» **What this task involves**
Copying exactly, give the lines in the material below from the one with "0.817 states/eV per atom" to the one with "0.232 states/eV per atom", ends included, and nothing besides.

» **Supplied records**

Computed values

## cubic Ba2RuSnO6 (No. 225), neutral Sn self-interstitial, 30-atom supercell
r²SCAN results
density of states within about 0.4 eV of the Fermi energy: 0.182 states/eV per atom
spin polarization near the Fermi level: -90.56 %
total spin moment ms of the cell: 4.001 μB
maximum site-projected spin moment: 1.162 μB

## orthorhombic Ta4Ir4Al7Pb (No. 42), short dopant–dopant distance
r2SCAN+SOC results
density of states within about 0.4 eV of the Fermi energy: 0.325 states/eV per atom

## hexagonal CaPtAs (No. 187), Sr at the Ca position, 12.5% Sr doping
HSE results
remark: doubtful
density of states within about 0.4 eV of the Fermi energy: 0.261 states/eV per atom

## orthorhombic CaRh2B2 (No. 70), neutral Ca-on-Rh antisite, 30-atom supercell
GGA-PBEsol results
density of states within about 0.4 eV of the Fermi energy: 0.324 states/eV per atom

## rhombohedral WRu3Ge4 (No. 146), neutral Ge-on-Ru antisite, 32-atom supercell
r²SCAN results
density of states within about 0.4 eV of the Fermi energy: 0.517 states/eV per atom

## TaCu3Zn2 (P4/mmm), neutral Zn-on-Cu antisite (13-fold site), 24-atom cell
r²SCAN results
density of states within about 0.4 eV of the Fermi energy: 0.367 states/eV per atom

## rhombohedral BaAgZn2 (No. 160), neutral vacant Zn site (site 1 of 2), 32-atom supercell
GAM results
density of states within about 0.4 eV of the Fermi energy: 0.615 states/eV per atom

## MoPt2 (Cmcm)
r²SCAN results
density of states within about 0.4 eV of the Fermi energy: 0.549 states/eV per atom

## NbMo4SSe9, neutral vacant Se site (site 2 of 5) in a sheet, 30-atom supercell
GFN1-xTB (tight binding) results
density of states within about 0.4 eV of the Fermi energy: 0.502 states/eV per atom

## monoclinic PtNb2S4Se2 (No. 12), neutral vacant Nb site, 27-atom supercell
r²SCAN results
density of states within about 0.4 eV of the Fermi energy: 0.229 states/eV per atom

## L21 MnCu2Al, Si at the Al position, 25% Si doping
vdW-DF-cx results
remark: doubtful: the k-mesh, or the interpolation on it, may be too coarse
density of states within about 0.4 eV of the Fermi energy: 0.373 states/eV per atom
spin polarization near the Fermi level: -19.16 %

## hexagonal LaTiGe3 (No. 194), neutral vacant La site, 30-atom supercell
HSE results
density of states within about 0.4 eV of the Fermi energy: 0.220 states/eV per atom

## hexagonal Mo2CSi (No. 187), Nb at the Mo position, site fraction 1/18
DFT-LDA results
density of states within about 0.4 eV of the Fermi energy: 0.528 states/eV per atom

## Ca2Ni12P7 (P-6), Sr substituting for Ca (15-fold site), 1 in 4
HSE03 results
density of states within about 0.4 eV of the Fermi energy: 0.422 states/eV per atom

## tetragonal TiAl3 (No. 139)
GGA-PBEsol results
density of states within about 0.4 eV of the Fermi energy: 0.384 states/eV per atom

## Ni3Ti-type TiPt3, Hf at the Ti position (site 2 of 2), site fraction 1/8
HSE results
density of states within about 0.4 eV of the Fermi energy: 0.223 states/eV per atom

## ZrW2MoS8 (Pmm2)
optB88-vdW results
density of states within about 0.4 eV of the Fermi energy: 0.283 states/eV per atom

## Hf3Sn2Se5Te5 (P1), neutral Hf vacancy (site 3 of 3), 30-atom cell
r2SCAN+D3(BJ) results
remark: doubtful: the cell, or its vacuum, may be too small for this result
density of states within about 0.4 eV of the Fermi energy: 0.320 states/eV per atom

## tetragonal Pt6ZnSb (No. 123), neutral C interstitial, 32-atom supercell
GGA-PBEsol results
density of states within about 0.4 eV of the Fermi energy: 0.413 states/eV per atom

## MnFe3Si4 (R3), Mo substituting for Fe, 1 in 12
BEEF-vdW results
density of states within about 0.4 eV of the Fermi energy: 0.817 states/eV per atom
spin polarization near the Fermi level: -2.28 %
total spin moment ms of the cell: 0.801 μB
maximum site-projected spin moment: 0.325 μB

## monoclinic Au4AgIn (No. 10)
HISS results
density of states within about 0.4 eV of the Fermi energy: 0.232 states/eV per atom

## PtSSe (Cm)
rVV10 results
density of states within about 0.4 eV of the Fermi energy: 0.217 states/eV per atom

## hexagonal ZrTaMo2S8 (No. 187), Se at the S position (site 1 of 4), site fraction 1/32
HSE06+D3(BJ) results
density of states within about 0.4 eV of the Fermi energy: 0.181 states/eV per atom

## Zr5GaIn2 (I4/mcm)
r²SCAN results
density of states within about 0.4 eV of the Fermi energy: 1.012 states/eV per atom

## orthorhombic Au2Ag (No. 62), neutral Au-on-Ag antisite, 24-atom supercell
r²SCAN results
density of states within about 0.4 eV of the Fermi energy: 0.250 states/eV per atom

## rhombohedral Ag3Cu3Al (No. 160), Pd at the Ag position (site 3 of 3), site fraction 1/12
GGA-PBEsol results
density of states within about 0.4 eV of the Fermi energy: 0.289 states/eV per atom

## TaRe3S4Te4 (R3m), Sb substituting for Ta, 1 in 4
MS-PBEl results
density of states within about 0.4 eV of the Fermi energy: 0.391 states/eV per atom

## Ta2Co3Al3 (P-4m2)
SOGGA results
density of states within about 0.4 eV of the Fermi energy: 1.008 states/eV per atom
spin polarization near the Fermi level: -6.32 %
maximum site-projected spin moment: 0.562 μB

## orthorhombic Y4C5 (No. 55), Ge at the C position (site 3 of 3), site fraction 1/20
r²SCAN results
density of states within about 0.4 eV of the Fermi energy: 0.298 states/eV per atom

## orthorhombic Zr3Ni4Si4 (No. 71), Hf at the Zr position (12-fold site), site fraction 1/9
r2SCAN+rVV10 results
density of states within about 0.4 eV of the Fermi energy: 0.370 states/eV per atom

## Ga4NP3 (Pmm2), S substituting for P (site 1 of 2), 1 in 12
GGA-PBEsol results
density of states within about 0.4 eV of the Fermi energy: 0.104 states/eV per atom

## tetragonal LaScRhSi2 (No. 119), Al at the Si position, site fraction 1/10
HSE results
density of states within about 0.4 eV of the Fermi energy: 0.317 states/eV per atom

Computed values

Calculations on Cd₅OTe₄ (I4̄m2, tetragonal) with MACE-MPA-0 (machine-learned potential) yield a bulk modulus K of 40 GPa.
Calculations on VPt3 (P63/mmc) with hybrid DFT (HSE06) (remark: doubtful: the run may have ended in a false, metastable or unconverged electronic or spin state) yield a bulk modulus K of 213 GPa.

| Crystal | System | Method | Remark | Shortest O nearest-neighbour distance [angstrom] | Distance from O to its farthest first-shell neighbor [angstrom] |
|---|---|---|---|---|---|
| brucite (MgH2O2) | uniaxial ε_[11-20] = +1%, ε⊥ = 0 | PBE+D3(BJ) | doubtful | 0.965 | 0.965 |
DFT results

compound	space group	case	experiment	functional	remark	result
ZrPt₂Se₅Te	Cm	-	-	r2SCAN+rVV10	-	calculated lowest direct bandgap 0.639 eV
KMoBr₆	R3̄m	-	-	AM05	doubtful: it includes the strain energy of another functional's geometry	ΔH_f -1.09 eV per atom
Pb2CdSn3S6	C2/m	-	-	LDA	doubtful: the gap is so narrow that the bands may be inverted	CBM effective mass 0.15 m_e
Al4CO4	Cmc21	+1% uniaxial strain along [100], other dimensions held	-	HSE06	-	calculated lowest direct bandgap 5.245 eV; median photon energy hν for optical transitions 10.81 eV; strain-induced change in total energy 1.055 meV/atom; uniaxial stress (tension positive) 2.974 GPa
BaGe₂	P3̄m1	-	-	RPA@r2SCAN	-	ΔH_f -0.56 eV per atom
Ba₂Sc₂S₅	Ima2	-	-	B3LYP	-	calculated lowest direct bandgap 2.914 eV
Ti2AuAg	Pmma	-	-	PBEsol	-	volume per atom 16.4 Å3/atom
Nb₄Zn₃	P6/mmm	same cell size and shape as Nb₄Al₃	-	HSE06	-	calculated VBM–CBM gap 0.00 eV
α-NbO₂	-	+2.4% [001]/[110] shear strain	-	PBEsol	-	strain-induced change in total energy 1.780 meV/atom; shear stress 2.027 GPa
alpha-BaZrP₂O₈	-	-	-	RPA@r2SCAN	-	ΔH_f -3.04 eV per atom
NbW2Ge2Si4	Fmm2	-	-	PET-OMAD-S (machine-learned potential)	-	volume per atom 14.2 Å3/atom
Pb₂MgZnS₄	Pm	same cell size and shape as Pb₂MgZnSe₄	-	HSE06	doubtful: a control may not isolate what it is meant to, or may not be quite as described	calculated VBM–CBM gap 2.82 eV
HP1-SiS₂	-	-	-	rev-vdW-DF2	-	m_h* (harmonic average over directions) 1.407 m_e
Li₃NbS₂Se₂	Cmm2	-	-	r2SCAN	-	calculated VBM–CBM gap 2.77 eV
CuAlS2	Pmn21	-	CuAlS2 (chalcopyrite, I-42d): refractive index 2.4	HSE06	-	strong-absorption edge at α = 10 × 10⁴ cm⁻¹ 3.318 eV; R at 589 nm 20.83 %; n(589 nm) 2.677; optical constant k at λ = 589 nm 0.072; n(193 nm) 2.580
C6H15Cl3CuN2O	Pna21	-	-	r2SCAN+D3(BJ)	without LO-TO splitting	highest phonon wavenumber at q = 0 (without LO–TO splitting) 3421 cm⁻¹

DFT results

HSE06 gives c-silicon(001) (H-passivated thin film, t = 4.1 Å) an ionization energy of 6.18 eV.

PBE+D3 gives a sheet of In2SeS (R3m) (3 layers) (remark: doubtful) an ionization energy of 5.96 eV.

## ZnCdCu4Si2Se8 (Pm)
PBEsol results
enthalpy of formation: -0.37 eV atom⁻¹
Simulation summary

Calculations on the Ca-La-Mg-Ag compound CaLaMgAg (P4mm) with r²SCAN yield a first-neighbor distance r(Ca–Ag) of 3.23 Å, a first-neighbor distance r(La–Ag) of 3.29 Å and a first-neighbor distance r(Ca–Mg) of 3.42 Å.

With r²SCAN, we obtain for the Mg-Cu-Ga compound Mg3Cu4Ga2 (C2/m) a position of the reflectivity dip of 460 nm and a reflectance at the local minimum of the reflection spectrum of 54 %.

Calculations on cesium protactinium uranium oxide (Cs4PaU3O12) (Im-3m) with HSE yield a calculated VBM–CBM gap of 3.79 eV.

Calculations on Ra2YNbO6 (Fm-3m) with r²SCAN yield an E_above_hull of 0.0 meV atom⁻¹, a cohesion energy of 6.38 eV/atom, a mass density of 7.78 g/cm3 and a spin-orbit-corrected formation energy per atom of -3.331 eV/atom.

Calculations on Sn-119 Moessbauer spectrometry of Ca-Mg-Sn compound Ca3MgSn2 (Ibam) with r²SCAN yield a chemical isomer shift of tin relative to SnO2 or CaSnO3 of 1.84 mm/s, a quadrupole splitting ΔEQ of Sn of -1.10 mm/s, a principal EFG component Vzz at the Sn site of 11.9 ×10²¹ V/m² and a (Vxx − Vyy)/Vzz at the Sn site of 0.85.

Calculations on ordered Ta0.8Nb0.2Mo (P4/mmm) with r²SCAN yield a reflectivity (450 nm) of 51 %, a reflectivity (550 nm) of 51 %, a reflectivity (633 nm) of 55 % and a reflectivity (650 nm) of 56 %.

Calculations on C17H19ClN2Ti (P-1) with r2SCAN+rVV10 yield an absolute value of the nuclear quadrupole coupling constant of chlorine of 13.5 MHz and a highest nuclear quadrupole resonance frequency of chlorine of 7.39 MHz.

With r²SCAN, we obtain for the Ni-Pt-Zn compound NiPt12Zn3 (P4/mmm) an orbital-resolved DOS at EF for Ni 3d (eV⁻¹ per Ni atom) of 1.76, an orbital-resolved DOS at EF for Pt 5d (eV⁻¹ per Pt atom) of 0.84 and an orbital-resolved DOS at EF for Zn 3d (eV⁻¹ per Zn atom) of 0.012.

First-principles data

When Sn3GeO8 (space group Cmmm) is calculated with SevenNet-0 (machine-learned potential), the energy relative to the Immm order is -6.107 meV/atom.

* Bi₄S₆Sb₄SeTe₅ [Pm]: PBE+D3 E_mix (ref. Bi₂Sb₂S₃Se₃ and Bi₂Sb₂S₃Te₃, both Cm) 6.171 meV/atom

==

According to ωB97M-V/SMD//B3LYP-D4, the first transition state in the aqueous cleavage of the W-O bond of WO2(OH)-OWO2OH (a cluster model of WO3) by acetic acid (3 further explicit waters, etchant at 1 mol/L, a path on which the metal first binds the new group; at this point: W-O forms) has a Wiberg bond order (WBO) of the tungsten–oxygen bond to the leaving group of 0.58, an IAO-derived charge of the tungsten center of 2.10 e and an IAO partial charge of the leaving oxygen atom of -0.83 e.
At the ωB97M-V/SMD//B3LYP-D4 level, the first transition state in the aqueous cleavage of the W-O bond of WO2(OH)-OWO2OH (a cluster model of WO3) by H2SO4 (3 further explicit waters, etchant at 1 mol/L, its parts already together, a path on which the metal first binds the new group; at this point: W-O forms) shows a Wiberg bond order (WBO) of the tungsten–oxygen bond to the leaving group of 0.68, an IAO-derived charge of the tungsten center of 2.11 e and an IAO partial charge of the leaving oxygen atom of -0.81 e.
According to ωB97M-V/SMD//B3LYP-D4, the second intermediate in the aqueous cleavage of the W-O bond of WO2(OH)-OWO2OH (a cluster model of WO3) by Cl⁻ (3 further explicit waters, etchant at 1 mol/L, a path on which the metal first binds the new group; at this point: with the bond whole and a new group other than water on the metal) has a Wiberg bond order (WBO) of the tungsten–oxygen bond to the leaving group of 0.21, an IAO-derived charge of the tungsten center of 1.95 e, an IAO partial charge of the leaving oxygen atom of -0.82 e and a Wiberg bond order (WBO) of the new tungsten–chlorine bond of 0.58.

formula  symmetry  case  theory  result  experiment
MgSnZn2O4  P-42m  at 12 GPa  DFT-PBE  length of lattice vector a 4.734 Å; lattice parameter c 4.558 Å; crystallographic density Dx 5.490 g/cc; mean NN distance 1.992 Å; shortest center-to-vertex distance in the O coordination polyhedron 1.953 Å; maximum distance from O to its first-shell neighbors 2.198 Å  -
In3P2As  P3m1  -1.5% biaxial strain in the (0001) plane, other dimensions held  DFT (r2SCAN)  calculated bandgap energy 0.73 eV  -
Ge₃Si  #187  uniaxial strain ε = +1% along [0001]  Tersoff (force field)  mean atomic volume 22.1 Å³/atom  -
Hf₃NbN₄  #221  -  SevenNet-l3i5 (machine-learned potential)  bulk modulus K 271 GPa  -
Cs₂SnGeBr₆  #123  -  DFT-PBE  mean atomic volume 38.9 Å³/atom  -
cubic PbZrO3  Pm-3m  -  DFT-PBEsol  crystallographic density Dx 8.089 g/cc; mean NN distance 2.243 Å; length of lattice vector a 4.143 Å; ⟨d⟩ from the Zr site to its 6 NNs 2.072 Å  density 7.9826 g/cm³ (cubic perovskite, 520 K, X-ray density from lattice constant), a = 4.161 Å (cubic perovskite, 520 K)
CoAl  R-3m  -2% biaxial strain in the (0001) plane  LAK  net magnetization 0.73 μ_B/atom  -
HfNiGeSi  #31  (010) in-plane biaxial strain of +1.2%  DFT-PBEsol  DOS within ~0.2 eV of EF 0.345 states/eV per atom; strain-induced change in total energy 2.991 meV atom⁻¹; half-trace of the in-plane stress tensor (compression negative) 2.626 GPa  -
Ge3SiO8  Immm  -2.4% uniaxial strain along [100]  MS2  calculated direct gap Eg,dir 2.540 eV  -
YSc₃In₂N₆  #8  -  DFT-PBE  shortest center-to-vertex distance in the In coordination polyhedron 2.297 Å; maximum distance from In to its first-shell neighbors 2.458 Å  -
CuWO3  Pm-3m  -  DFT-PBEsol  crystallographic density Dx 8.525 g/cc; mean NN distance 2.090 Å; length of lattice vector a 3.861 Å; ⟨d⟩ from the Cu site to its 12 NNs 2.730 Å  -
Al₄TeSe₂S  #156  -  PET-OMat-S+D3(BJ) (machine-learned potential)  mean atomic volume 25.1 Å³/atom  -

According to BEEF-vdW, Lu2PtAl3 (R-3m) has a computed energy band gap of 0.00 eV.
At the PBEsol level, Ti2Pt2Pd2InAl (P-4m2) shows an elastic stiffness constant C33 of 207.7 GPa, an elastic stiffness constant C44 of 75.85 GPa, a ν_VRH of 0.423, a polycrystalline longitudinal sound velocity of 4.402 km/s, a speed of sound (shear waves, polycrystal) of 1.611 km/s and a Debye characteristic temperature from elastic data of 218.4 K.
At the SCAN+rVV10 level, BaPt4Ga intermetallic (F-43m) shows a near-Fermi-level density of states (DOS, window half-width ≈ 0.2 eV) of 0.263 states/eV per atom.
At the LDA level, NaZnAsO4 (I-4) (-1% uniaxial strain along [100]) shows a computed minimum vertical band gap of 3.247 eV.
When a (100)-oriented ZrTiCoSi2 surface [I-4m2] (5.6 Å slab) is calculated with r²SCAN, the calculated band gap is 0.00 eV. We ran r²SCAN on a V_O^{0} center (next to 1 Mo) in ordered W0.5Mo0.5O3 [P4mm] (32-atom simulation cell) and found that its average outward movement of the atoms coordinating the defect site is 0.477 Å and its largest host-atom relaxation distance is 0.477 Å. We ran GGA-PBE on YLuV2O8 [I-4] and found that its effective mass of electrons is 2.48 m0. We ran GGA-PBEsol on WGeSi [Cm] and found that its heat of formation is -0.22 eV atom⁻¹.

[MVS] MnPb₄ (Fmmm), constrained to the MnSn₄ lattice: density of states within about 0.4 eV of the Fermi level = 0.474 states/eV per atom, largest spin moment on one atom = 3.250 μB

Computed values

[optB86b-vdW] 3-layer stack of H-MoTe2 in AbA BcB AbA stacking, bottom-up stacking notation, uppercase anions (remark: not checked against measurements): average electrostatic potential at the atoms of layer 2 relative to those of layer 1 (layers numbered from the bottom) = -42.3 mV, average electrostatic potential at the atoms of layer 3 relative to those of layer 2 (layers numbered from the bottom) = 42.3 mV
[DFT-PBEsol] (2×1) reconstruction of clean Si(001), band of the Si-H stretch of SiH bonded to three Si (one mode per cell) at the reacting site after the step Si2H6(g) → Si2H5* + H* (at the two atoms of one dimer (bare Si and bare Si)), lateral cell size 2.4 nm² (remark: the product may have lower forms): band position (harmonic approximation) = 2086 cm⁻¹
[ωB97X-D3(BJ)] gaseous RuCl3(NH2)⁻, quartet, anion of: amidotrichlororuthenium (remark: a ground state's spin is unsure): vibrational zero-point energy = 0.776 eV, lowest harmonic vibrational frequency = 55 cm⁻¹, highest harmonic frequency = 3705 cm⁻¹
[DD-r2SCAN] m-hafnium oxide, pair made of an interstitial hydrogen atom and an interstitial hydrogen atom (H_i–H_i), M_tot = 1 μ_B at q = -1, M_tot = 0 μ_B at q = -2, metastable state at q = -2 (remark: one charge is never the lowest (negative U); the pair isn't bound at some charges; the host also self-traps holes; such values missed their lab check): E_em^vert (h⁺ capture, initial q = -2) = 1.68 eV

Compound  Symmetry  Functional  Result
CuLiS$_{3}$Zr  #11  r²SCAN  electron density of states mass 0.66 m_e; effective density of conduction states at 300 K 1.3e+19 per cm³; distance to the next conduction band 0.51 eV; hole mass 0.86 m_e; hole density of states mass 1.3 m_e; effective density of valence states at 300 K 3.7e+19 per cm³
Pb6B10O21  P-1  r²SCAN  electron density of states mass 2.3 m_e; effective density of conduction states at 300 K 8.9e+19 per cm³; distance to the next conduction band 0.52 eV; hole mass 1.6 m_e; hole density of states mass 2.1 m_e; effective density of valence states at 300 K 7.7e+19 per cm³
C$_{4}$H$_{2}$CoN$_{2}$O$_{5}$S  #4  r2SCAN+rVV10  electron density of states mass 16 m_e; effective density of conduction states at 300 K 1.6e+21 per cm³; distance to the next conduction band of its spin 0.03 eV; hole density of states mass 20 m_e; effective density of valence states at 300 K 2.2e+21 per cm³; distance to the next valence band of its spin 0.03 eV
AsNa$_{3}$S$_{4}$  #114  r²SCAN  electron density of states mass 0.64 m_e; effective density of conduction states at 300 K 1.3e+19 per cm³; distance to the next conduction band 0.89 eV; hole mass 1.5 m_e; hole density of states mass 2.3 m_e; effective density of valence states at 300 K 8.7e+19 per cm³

...

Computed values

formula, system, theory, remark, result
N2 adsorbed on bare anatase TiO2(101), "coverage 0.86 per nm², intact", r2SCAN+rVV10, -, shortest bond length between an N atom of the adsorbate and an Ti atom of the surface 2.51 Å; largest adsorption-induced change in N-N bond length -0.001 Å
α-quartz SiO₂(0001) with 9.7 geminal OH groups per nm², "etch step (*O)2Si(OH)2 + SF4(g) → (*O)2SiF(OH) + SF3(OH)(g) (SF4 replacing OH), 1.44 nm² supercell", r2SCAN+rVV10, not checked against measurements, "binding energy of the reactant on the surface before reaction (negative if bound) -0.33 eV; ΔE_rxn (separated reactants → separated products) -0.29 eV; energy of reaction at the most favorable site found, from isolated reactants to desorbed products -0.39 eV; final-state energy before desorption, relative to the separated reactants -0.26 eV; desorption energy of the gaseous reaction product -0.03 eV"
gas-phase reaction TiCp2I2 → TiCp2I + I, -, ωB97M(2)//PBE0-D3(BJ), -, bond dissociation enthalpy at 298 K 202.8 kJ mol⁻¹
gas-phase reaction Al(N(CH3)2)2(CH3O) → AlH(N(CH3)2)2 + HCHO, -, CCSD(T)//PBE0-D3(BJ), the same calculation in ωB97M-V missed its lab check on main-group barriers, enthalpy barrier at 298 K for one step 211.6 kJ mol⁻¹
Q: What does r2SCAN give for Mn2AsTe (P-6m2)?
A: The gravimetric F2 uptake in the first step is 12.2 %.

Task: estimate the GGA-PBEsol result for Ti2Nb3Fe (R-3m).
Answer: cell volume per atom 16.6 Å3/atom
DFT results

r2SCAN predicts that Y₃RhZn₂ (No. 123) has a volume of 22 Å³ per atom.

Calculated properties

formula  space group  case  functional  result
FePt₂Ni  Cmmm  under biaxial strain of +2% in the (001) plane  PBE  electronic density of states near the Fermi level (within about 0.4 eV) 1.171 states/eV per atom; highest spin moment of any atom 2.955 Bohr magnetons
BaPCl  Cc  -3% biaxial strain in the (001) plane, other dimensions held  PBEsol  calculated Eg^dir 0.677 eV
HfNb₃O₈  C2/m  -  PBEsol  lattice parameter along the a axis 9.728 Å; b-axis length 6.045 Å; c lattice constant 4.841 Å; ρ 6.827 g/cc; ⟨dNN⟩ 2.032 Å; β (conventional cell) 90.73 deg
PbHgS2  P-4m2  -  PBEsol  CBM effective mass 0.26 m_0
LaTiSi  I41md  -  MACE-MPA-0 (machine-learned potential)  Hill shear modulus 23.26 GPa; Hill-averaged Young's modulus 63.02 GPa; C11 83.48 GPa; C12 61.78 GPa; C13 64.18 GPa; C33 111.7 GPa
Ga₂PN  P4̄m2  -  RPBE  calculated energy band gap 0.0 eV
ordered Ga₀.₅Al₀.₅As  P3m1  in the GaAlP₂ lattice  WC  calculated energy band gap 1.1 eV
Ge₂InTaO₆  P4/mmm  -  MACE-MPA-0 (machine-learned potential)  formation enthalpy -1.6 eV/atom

» **Answer for this exercise**
density of states within about 0.4 eV of the Fermi energy: 0.817 states/eV per atom
spin polarization near the Fermi level: -2.28 %
total spin moment ms of the cell: 0.801 μB
maximum site-projected spin moment: 0.325 μB

## monoclinic Au4AgIn (No. 10)
HISS results
density of states within about 0.4 eV of the Fermi energy: 0.232 states/eV per atom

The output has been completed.